[Problem details] Please write out exactly the lines that begin at the line containing "O -1.66 12.411 12.276" and run to the end of the records.

Stored dataset items:
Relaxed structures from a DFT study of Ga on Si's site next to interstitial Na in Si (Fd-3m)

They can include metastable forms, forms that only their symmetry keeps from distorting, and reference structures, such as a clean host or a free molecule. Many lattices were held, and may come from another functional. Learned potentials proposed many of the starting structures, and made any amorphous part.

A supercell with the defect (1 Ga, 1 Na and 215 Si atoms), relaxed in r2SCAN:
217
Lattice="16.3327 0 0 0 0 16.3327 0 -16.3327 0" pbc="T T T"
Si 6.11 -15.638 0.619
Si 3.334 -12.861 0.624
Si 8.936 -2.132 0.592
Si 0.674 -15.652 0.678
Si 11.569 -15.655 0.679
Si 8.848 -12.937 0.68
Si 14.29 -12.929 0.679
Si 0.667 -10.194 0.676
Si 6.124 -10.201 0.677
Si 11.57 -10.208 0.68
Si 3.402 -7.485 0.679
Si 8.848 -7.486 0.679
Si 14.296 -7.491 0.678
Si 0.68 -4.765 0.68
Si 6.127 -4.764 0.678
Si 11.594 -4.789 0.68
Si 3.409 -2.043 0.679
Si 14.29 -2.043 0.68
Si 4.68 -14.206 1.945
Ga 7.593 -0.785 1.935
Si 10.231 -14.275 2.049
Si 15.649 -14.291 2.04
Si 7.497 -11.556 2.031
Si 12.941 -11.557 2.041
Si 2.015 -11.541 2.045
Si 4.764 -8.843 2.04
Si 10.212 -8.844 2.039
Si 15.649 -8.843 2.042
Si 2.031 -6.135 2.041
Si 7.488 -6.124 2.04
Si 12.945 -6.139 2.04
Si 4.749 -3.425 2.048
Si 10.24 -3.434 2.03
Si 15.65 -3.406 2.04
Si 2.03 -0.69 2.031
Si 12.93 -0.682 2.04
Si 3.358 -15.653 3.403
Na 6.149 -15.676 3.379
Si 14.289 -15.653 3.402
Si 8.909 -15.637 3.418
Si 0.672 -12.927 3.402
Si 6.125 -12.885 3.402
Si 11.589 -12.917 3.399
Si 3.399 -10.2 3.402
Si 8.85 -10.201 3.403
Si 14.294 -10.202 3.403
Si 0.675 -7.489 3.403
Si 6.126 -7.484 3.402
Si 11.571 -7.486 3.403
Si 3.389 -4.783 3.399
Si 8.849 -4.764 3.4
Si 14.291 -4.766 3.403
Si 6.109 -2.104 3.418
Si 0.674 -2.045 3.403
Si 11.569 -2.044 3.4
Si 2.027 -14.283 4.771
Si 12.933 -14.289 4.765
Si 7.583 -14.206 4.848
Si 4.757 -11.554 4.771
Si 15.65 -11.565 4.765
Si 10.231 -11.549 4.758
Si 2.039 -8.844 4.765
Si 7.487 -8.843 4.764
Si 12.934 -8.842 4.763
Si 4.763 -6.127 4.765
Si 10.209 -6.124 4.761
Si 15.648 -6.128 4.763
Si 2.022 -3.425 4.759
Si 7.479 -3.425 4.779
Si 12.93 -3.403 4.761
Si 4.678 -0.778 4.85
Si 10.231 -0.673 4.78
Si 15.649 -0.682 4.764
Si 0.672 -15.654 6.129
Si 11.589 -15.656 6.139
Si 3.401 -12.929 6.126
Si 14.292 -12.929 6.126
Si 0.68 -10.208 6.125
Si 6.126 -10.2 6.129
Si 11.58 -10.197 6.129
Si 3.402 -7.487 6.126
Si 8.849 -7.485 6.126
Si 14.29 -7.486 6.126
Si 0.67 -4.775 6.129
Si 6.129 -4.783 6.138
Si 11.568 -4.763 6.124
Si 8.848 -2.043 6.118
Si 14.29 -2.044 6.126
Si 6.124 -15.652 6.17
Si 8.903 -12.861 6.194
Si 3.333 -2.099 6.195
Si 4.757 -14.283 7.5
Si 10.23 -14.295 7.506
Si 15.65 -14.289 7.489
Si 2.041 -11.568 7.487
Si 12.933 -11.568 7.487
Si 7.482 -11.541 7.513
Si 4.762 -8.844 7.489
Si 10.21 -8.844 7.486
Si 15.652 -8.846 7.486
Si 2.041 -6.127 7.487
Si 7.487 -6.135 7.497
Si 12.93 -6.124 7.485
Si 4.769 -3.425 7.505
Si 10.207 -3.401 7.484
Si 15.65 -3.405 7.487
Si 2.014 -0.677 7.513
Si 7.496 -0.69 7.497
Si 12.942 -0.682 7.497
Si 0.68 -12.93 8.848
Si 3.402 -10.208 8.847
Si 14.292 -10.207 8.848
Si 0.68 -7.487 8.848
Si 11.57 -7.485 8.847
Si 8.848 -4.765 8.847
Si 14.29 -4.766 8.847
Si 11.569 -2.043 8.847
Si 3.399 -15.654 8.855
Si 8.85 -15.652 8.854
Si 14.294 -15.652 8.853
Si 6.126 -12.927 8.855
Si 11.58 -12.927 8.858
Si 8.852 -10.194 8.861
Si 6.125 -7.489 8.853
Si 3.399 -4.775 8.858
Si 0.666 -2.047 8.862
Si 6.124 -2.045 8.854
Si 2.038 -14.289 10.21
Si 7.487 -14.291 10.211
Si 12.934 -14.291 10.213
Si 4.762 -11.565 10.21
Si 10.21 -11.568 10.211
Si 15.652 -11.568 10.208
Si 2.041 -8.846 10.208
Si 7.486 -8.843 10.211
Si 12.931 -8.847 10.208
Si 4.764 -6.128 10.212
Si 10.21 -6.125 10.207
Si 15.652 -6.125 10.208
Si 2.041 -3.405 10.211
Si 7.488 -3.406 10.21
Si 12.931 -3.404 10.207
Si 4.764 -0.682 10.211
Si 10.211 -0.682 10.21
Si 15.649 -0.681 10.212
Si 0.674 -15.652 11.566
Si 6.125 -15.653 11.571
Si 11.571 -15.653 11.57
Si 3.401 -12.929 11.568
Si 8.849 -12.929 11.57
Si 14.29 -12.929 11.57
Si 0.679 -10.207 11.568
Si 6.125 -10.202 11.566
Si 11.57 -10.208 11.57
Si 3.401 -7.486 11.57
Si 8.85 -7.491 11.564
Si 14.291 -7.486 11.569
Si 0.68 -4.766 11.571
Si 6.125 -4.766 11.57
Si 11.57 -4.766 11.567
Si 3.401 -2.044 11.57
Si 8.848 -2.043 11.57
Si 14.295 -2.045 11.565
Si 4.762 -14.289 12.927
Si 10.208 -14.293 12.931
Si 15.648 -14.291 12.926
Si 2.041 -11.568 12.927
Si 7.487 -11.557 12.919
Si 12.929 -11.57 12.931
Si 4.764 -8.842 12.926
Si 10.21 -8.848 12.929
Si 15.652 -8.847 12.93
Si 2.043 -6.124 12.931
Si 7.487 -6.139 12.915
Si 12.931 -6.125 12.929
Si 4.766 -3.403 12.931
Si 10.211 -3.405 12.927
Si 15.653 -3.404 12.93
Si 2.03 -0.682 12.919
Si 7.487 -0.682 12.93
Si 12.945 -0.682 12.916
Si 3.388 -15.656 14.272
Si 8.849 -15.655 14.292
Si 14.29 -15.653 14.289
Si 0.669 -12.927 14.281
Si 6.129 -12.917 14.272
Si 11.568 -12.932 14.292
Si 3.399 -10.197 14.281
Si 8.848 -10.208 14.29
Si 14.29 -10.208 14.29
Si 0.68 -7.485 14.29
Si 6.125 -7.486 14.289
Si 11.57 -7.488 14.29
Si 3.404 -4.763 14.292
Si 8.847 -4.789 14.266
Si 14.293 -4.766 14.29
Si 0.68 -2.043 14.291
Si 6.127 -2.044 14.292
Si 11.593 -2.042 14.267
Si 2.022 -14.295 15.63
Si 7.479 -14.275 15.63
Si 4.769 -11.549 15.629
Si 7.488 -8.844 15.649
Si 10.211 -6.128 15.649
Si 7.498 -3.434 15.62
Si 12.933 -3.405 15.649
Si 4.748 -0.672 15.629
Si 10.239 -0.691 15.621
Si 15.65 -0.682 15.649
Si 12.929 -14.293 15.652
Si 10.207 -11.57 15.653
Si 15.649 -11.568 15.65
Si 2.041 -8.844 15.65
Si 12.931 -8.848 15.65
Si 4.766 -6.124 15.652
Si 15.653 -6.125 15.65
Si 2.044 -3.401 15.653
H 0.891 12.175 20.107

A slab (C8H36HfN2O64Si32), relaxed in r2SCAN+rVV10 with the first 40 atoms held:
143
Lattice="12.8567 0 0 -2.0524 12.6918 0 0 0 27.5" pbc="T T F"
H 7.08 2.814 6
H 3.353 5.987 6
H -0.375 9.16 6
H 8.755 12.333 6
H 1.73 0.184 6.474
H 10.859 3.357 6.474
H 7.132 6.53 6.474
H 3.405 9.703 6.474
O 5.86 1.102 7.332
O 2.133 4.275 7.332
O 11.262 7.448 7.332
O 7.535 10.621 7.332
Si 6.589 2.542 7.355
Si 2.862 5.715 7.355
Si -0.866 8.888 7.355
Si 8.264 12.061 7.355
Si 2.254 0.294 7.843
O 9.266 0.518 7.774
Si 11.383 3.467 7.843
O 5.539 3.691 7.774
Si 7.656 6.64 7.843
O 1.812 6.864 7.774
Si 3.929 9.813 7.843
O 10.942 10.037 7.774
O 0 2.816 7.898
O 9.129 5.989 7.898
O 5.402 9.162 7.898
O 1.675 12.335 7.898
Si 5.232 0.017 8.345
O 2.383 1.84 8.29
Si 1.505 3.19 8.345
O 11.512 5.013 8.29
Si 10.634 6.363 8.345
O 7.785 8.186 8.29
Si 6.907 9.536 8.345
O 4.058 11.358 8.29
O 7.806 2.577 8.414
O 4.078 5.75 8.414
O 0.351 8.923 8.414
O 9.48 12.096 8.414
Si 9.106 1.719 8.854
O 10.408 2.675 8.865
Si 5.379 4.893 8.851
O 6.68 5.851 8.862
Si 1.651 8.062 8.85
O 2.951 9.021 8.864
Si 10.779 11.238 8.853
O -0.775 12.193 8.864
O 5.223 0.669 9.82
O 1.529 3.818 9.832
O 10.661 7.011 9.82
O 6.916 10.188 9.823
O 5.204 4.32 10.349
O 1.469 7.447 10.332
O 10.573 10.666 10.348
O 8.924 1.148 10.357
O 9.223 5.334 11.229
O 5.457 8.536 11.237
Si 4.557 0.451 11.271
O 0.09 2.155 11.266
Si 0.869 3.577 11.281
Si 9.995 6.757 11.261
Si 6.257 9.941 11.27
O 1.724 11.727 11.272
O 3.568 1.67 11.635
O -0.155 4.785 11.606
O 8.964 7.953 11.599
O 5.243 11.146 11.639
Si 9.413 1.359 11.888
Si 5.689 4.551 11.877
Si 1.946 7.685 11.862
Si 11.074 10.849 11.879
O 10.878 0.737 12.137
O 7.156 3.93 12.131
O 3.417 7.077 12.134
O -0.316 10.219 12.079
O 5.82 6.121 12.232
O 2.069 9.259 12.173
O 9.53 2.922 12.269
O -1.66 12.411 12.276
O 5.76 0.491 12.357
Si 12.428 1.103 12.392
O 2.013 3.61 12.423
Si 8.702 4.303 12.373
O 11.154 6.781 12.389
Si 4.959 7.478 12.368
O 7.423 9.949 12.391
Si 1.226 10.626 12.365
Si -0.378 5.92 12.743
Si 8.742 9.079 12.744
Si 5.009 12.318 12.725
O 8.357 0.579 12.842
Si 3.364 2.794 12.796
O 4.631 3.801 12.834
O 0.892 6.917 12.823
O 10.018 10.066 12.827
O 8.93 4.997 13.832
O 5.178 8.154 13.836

[Task output]
O -1.66 12.411 12.276
O 5.76 0.491 12.357
Si 12.428 1.103 12.392
O 2.013 3.61 12.423
Si 8.702 4.303 12.373
O 11.154 6.781 12.389
Si 4.959 7.478 12.368
O 7.423 9.949 12.391
Si 1.226 10.626 12.365
Si -0.378 5.92 12.743
Si 8.742 9.079 12.744
Si 5.009 12.318 12.725
O 8.357 0.579 12.842
Si 3.364 2.794 12.796
O 4.631 3.801 12.834
O 0.892 6.917 12.823
O 10.018 10.066 12.827
O 8.93 4.997 13.832
O 5.178 8.154 13.836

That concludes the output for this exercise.